Please copy every line below that contains the string "PBEsol".

----------------------------------------

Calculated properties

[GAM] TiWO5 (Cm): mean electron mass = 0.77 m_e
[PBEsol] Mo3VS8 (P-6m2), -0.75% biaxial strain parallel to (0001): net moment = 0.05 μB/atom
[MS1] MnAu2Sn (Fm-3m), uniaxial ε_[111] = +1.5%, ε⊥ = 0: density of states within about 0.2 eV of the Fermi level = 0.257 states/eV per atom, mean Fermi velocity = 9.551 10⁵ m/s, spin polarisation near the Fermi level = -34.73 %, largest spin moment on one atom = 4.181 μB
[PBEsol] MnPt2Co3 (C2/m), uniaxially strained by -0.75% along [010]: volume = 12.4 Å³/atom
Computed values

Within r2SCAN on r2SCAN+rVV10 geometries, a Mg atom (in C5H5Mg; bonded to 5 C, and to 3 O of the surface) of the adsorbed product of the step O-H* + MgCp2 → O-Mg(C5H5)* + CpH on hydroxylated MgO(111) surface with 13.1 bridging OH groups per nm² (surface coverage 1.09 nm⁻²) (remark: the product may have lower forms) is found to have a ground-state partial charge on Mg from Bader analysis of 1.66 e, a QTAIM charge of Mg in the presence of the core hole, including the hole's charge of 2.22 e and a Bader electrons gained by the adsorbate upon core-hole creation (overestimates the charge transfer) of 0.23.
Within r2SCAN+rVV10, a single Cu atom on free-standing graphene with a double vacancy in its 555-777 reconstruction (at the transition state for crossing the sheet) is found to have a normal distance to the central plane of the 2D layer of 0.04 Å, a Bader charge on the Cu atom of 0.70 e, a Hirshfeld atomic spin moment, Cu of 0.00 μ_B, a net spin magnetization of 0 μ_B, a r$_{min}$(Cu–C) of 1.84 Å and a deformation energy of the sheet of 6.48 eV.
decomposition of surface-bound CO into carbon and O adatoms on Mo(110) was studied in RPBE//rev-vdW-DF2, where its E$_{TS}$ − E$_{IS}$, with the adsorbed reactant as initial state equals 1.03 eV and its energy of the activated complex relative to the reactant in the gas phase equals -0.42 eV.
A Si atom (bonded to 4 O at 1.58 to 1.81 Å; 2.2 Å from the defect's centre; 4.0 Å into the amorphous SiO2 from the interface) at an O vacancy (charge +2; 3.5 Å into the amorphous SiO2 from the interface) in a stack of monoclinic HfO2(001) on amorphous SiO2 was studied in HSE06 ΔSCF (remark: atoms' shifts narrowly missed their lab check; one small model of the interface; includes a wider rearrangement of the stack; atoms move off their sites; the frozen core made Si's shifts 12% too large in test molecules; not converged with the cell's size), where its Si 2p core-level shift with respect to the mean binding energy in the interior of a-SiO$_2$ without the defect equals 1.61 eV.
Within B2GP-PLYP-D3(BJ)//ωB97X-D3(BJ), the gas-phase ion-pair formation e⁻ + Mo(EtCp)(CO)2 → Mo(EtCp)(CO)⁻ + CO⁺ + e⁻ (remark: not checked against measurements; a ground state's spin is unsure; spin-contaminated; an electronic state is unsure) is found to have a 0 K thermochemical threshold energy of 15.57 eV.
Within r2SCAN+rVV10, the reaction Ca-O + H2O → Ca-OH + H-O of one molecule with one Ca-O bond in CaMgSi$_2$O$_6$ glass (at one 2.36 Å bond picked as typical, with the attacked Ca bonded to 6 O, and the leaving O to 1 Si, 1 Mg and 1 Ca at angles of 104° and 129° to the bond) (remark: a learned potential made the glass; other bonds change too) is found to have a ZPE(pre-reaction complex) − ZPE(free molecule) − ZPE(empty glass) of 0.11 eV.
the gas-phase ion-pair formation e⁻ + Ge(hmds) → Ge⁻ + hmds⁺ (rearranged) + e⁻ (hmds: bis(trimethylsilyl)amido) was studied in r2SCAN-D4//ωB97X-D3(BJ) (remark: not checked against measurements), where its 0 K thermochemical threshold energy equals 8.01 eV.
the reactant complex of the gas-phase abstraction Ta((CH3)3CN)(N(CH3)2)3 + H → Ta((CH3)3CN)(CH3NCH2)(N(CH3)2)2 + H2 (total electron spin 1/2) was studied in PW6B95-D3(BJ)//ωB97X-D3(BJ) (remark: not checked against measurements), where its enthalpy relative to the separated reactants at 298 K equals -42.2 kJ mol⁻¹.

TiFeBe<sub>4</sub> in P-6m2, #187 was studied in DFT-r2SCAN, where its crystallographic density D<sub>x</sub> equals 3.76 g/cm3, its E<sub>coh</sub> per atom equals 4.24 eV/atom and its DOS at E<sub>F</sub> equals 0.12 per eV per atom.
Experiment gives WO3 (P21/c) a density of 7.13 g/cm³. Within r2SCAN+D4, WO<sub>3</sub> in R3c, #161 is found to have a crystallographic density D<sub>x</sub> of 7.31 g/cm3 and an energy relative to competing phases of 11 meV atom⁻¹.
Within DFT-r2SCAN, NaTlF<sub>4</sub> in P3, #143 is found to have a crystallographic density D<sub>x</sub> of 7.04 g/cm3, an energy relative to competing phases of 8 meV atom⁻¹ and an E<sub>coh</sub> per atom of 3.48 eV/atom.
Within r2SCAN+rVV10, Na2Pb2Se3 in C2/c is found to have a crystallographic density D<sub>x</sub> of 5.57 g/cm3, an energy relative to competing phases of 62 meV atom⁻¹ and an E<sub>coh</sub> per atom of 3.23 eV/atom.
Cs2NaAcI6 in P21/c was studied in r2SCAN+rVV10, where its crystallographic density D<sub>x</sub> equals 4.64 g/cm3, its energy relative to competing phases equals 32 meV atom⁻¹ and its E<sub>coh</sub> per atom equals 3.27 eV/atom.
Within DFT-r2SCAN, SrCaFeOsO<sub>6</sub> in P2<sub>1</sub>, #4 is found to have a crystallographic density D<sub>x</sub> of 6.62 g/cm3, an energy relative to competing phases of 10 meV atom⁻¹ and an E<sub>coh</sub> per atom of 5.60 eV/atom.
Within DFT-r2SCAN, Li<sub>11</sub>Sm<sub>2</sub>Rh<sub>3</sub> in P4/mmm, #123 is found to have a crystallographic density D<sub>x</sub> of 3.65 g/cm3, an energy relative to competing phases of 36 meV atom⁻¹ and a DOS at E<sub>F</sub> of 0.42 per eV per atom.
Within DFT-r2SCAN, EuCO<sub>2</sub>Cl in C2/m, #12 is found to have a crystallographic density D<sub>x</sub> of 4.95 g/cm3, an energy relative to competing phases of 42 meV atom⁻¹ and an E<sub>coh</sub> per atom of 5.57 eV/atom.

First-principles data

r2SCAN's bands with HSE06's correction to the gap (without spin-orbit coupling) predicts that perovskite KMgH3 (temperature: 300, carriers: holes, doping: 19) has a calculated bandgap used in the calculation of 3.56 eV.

----------------------------------------

**OUTPUT FOR THIS EXERCISE**
[PBEsol] Mo3VS8 (P-6m2), -0.75% biaxial strain parallel to (0001): net moment = 0.05 μB/atom
[PBEsol] MnPt2Co3 (C2/m), uniaxially strained by -0.75% along [010]: volume = 12.4 Å³/atom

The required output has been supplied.